§ **Work to complete**
From the line containing "transitions 6.701 eV" down to the last line of the material, return those lines verbatim and only those.

§ **Dataset**
Simulation summary

hybrid DFT (HSE06) gives NaLiTe (Pnma) a computed least direct gap of 3.23 eV. DFT (r2SCAN) gives trigonal Si(SeO<sub>3</sub>)<sub>2</sub> (P-3) a volume of 13 Å³/atom. DFT (r2SCAN) predicts that NiVO2 (P21/m) has a bulk modulus of 164 GPa. r²SCAN+rVV10 predicts that cubic PtHgSb (F-43m) has a magnetic moment of 0.0 μB/atom. r²SCAN+rVV10 gives trigonal NaPd<sub>2</sub>Se<sub>3</sub> (P-3m1) a magnetic moment of 0.0 μB/atom. DFT (r2SCAN) gives rhombohedral WFe<sub>7</sub>Al<sub>12</sub>Si<sub>10</sub> (R3) a magnetic moment of 0.2 μB/atom. vdW-DF-cx gives rhombohedral Pt<sub>3</sub>Se<sub>4</sub> (R-3m) a formation energy of -0.3 eV/atom. DD-r²SCANH gives trigonal LiP (lithium monophosphide) (P3<sub>2</sub>21) an excess of the least direct gap over the band gap by DD-r2SCANH of 0.58 eV. DFT (r2SCAN) predicts that Fe6Si2B (P-62m) has a bulk modulus of 208 GPa. r²SCAN+U gives Ni2(AsO4)F (Pnnm) a density of 4.47 g/cm³. Meep, on r²SCAN gives trigonal Sr<sub>3</sub>La<sub>3</sub>Bi<sub>2</sub>Se<sub>4</sub> (P-3m1) a wire-grid extinction ratio at 248 nm of 35.1 dB and a wire-grid transmittance at 248 nm of 44 %. hybrid DFT (HSE06) gives GaSbTe (Pnma) a computed least direct gap of 0.93 eV.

crystal	symmetry	theory	remark	result
Mg1 Pb4 Se5	R-3m	GFN1-xTB (tight binding)	-	volume 24.8 Å³ per atom
Zr2O	P-3m1	r2SCAN	-	density 6.824 g/cm³; mean distance to the nearest neighbour 2.321 Å; lattice constant a 3.275 Å; lattice constant c 5.200 Å; mean distance from the Zr site to its 3 nearest neighbours 2.321 Å
Co1 Ir1 Nb2 Ni8	P-4m2	r2SCAN	doubtful: two programs disagree under PBEsol	magnetic moment 0.35 μB per atom
In1 O8 P2 Ta1	C2/m	PBEsol	-	median energy of the optical transitions 6.701 eV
DFT results

Within r2SCAN, orthorhombic CuMnTe2 (No. 33) is found to have a density of 5.58 g/cm³, a cohesive energy of 3.20 eV/atom and a states at Fermi level of 0.368 per eV per atom.

NiCr2O7 (P21) was studied in r²SCAN+U, where its net moment equals 0.00 μB per atom.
{"formula": "clean Ru(0001) surface versus an a-SiO2 surface with 4.1 OH groups per nm²", "case": "initial uptake of tricarbonyl(trimethylenemethane)ruthenium after the inhibitor 1-hexyne (100 Pa; a layer with a one-molecule gap in each cell wherever it stays), precursor partial pressure 10 Pa", "xc": "transition-state theory on optB88-vdW//r2SCAN+rVV10 (no better than guessing on published processes)", "remark": "r2SCAN+rVV10 missed its lab check on sticking probabilities; first steps on ideal surfaces, not a film's selectivity; one patch of a glass that a learned potential made; the reference surface relaxed to a lower form; the slab has a lower form; this approach missed its lab check on selectivity; uptake on Ru(0001) is rough", "log10 of the uptake selectivity for Ru(0001) over SiO2 (ratio of rates) at 150 °C": -27.2}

§ **Written solution**
In1 O8 P2 Ta1	C2/m	PBEsol	-	median energy of the optical transitions 6.701 eV
DFT results

Within r2SCAN, orthorhombic CuMnTe2 (No. 33) is found to have a density of 5.58 g/cm³, a cohesive energy of 3.20 eV/atom and a states at Fermi level of 0.368 per eV per atom.

NiCr2O7 (P21) was studied in r²SCAN+U, where its net moment equals 0.00 μB per atom.
{"formula": "clean Ru(0001) surface versus an a-SiO2 surface with 4.1 OH groups per nm²", "case": "initial uptake of tricarbonyl(trimethylenemethane)ruthenium after the inhibitor 1-hexyne (100 Pa; a layer with a one-molecule gap in each cell wherever it stays), precursor partial pressure 10 Pa", "xc": "transition-state theory on optB88-vdW//r2SCAN+rVV10 (no better than guessing on published processes)", "remark": "r2SCAN+rVV10 missed its lab check on sticking probabilities; first steps on ideal surfaces, not a film's selectivity; one patch of a glass that a learned potential made; the reference surface relaxed to a lower form; the slab has a lower form; this approach missed its lab check on selectivity; uptake on Ru(0001) is rough", "log10 of the uptake selectivity for Ru(0001) over SiO2 (ratio of rates) at 150 °C": -27.2}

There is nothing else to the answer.